Please copy each line of the records below that holds the word "oxygen".
RECORDS PROVIDED START
{"formula": "S substituting for Ni at the metastable form of the coincidence interface of NiAl(110) with N-terminated wurtzite AlN(000-1)", "case": "Γ = 1/0.93 atoms/nm², 8:11 interface supercell, twisted by 12.4°, AlN lattice strained 3.7% and -2.7%", "xc": "RPBE", "remark": "not checked against measurements; an idealized interface, with no sites tried inside the AlN; the clean interface may be only metastable; a lower, rearranged form isn't counted", "E_seg,min (from a substitutional site in bulk NiAl, negative if bound) [eV]": -2.43}
{"formula": "amorphous In-Ga-Zn oxide (In:Ga:Zn = 1:3:6)", "case": "O atom (bonded to 2 In, 1 Ga and 1 Zn; 3.32 Å from the defect) at an O vacancy holding one H (charge +1; as H on metal; the missing O was bonded to 1 In, 1 Ga and 1 Zn; nearest metals Ga at 2.0 Å, Zn at 2.3 Å, In at 2.7 Å, Zn at 3.3 Å and Zn at 3.5 Å)", "xc": "r2SCAN", "remark": "not checked against measurements; a learned potential made the glass; includes a lasting rearrangement of the glass; without the cell's charged background, about 0.2 eV higher per unit of positive charge; with the core hole its sign may differ", "initial-state O 1s core-level shift (CLS) from the mean O binding energy in the defect-free film [eV]": 0.27, "O 1s BE shift (initial state only, same atom, defective minus pristine) [eV]": 0.22}
{"formula": "cyclo-CCHCHCHCHCH adsorbed on Rh(211)", "xc": "optB88-vdW//rev-vdW-DF2", "remark": "the same calculation in rev-vdW-DF2 missed its lab check", "formation energy relative to CH4(g) and H2(g) [eV]": 4.77}
{"formula": "oxygen interstitial (O_i) in amorphous InGaZnO4", "case": "charge state -1, O–Ga bond length 1.84 Å, O–In bond lengths 2.11 and 2.12 Å", "xc": "r2SCAN", "remark": "a learned potential made the glass; a lower form of another sort isn't counted", "Bader charge on that O atom [e]": -1.29}
{"formula": "amorphous MoO3 with 4.1 OH per nm² (a model of molybdenum's native oxide)", "case": "HfCl4 adsorbed on a full inhibitor layer of aniline (bound by aniline + OH* → C6H6N* + H2O; 2.7 per nm²), less one molecule per cell,, 1.46 nm² cell", "xc": "HSE06-D3(BJ)//r²SCAN+rVV10", "remark": "not checked against measurements; one patch of a glass that a learned potential made", "molecular E_ads, negative for exothermic adsorption [eV]": -1.18}
{"formula": "copper dialuminide", "sg": "I4/mcm, tetragonal", "case": "Ti atom occupying an Al lattice site (TiAl)", "xc": "RPBE + defect scattering theory", "remark": "not checked against measurements", "direction-averaged residual resistivity per atomic percent in the dilute limit [μΩ cm per at.%]": 10.1}
{"formula": "Ga2O3 (amorphous)", "case": "one H2O molecule, lowest-energy site in one cell, centered 2.59 Å from the nearest atom of the pristine glass, shortest contact H–O 1.43 Å", "xc": "r²SCAN+rVV10", "remark": "not checked against measurements; a learned potential made the glass; bonds of the glass change; for the intact gas, which may also react with the glass", "insertion energy (from the gas phase, negative when bound) [eV]": -1.02, "zero-point correction to the dissolution energy [eV]": 0.09}
{"formula": "GaN:Be (P6₃mc) with [Be] = 6.1×10²⁰ cm⁻³ (1.39% of Ga sites)", "case": "periodic charge-neutral doping, pristine r2SCAN lattice constants, SOC not included", "xc": "r2SCAN", "remark": "the same calculation in HSE06 missed its lab check", "shift of the absorption onset to higher energy on adding as many holes to the rigid bands of the undoped host [eV]": 0.171, "optical effective mass of the undoped host at the same hole concentration in the rigid-band approximation [m_e]": 1.48, "unscreened Drude plasma frequency of the pure host with equivalent rigid-band hole doping [eV]": 0.755}
{"formula": "bare Cu(111) versus methylated amorphous SiO2 (a model of SiOCH), with 2.8 Si-CH3 and 1.4 OH per nm²", "case": "initial uptake of RuO4 after the inhibitor diethyl sulfide (100 Pa; a layer with a one-molecule gap in each cell wherever it stays), precursor at 10 Pa", "xc": "transition-state theory on rev-vdW-DF2//r²SCAN+rVV10 (no better than guessing on published processes)", "remark": "this method missed its lab check on sticking probabilities; first steps on ideal surfaces, not a film's selectivity; one patch of a glass that a learned potential made; the slab may have a lower form; this approach missed its lab check on selectivity; uptake on Cu(111) is rough; uptake on SiOCH may be too low", "log10(R_Cu(111)/R_SiOCH) for uptake at 150 °C": 13.8, "log10(R_Cu(111)/R_SiOCH) for uptake at 250 °C": 11.9, "log10(R_Cu(111)/R_SiOCH) for uptake at 350 °C": 10.6}
{"formula": "gas-phase reaction e + SeO(OH) → Se(OH) + O⁺ + 2e", "xc": "CCSD(T)//ωB97X-D3(BJ)", "remark": "not checked against measurements", "thermodynamic threshold energy at 0 K [eV]": 17.61}
{"formula": "amorphous indium-zinc oxide (1:3 In:Zn)", "case": "Zn atom (bonded to 4 O; 2.35 Å from the defect) at interstitial H (charge -1; as a hydroxyl; nearest metals Zn at 2.3 Å, Zn at 2.3 Å, Zn at 2.4 Å, Zn at 2.5 Å and Zn at 2.7 Å)", "xc": "r2SCAN", "remark": "such values missed their lab check; a learned potential made the glass; it may ionize in a larger cell; metals trap two of the electrons, and in HSE06 such forms are almost never as stable as charge +1; includes a lasting rearrangement of the glass; the sign means little, as η is near 1", "nuclear quadrupole coupling constant C_Q of ⁶⁷Zn [MHz]": -15.9, "quadrupolar asymmetry": 0.93}
{"formula": "XeF2/a-Al2O3 (7.2 F nm⁻²)", "case": "undissociated, 0.90 molecules/nm²", "xc": "r²SCAN+rVV10", "remark": "one small patch, and a learned potential made the glass; the surface is metastable, as it has a lower form; at best metastable, as a reacted form is lower in r2SCAN+rVV10", "minimum F-Al distance between adsorbate F and surface Al [Å]": 1.85, "maximum adsorption-induced Xe–F bond length change [Å]": 0.177}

* second transition state in the aqueous cleavage of the Si-O bond of Si-OH at a corner of the cube Si8O12, whose other corners bear H (a cluster model of SiO2) by HF, 3 further explicit waters, etchant at 1 mol/L, associative path; at this point: Si-O breaks: B3LYP-D4/C-PCM Si–O(leaving group) distance 2.224 Å, imaginary frequency magnitude 118 cm⁻¹
* the third transition state in the aqueous cleavage of the Si-O bond of Si(OH)F2-OSiH3 (a cluster model of SiO2) by water (helped by H2PO4⁻), 3 further explicit waters, etchant at 1 mol/L, associative path; at this point: H transfer: B3LYP-D4/C-PCM Si–O(leaving group) distance 1.873 Å, imaginary frequency magnitude 533 cm⁻¹
* first transition state for hydrolysis of the Si-O bond of the SiO2 cluster model Si(OSiH3)(OH)2-OSiH3 in aqueous solution, 3 further explicit waters, in pure water, associative path; at this point: Si-O forms: B3LYP-D4/C-PCM Si–O(leaving group) distance 1.639 Å, imaginary frequency magnitude 126 cm⁻¹, incipient Si–O bond length 2.266 Å, angle of the bond being formed to the leaving-group bond 80 °
* first intermediate in the aqueous cleavage of the Si-O bond of Si(OSiH3)(OH)2-OSiH3 (a cluster model of SiO2) by HF with H3O⁺, 3 further explicit waters, etchant at 1 mol/L, its parts already together, associative path; at this point: adduct: B3LYP-D4/C-PCM Si–O(leaving group) distance 1.646 Å, interatomic distance between Si and F in the new bond 1.706 Å, angle of the new bond relative to the bond to the leaving group 94 °
* second intermediate in the aqueous cleavage of the Si-O bond of SiF3-OSi(NH2)3 (a cluster model of silicon oxynitride) by water, 3 further explicit waters, in pure water, associative path; at this point: adduct: B3LYP-D4/C-PCM Si–O(leaving group) distance 1.651 Å
* gas-phase reaction Si(CH3)2(N(CH3)2)2 + SiH3OH → Si(CH3)2(OSiH3)(N(CH3)2) + HN(CH3)2, second reactant: a molecular model of a lone silanol, in its smallest model; surface modeled: silica: ωB97X-D3(BJ) Si-O bond length in the first product (bond formed by the reaction) 1.66 Å, Mayer bond index for the Si-O bond formed in the first product 1.07, reaction-centre Si charge in the first product by Hirshfeld partitioning 0.46 e, H-N bond length in the second product (bond formed by the reaction) 1.01 Å, H–N Mayer bond order in the second product (new bond) 0.98
* fourth transition state in the aqueous cleavage of the Si-O bond of SiF3-OSiH3 (a cluster model of SiO2) by NH3, 3 further explicit waters, etchant at 1 mol/L, associative path; at this point: Si-O breaks: B3LYP-D4/C-PCM Si–O(leaving group) distance 2.827 Å, imaginary frequency magnitude 60 cm⁻¹
* the third intermediate in the aqueous cleavage of the Si-O bond of SiF3-OSi(NH2)3 (a cluster model of silicon oxynitride) by HF, 3 further explicit waters, etchant at 1 mol/L, associative path; at this point: adduct: B3LYP-D4/C-PCM Si–O(leaving group) distance 1.789 Å
* intermediate for Si-O bond breaking in wet etching of SiO2 by aqueous OH⁻ (cluster model Si(OH)2F-OSi(OH)3), 4 further explicit waters, etchant at 1 mol/L, associative path; at this point: adduct: B3LYP-D4/C-PCM Si–O(leaving group) distance 1.691 Å
* the first transition state in the aqueous cleavage of the Si-O bond of Si(OCH2CH3)3-OCH2CH3 by water, 3 further explicit waters, in pure water, associative path; at this point: Si-O forms and 3 H transfers: B3LYP-D4/C-PCM Si–O(leaving group) distance 1.754 Å, imaginary frequency magnitude 301 cm⁻¹, incipient Si–O bond length 1.762 Å, angle of the bond being formed to the leaving-group bond 87 °
* TS2 of the aqueous Si(OH)2F-OSiH3 + H2O reaction assisted by HF (Si–O cleavage, cluster model of SiO2), 3 further explicit waters, etchant at 1 mol/L, associative path; at this point: H transfer: B3LYP-D4/C-PCM Si–O(leaving group) distance 1.837 Å, imaginary frequency magnitude 342 cm⁻¹
* the product complex of the gas-phase reaction CH3CH2OH + Si(OCH3)(OSiH3)3 → CH3OH + Si(OSiH3)3(OCH2CH3), singlet; second reactant: a molecular model of a methoxy group; surface modeled: silica: ωB97X-D3(BJ) separation of the silicon and oxygen atoms between which the reaction forms a bond 1.64 Å, Mayer bond index of the Si-O bond that the reaction creates 1.14
* the third transition state in the aqueous cleavage of the Si-O bond of Si(OH)2F-OSiH3 (a cluster model of SiO2) by water (helped by H2PO4⁻), 3 further explicit waters, etchant at 1 mol/L, associative path; at this point: Si-O breaks and H transfer: B3LYP-D4/C-PCM Si–O(leaving group) distance 2.276 Å, imaginary frequency magnitude 145 cm⁻¹
* third TS in the Si-O bond-breaking reaction between NH2O⁻(aq) and the SiO2 model cluster Si(OH)F2-OSiH3, 3 further explicit waters, etchant at 1 mol/L, associative path; at this point: Si-O breaks: B3LYP-D4/C-PCM Si–O(leaving group) distance 2.770 Å, imaginary frequency magnitude 73 cm⁻¹
* third transition state in the aqueous cleavage of the Si-O bond of Si(OSiH3)F2-OSiH3 (a cluster model of SiO2) by HF with H3O⁺, 3 further explicit waters, etchant at 1 mol/L, its parts already together, associative path; at this point: Si-O breaks: B3LYP-D4/C-PCM Si–O(leaving group) distance 2.244 Å, imaginary frequency magnitude 160 cm⁻¹
* the second transition state in the aqueous cleavage of the Si-O bond of Si(OSiH3)2(CH3)-OSiH3 (a cluster model of a low-k organosilicate) by water (helped by NH4⁺), 3 further explicit waters, etchant at 1 mol/L, associative path; at this point: Si-O breaks and H transfer: B3LYP-D4/C-PCM Si–O(leaving group) distance 1.898 Å, imaginary frequency magnitude 176 cm⁻¹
RECORDS PROVIDED END
• [RESPONSE TO THIS TASK]
{"formula": "oxygen interstitial (O_i) in amorphous InGaZnO4", "case": "charge state -1, O–Ga bond length 1.84 Å, O–In bond lengths 2.11 and 2.12 Å", "xc": "r2SCAN", "remark": "a learned potential made the glass; a lower form of another sort isn't counted", "Bader charge on that O atom [e]": -1.29}
* the product complex of the gas-phase reaction CH3CH2OH + Si(OCH3)(OSiH3)3 → CH3OH + Si(OSiH3)3(OCH2CH3), singlet; second reactant: a molecular model of a methoxy group; surface modeled: silica: ωB97X-D3(BJ) separation of the silicon and oxygen atoms between which the reaction forms a bond 1.64 Å, Mayer bond index of the Si-O bond that the reaction creates 1.14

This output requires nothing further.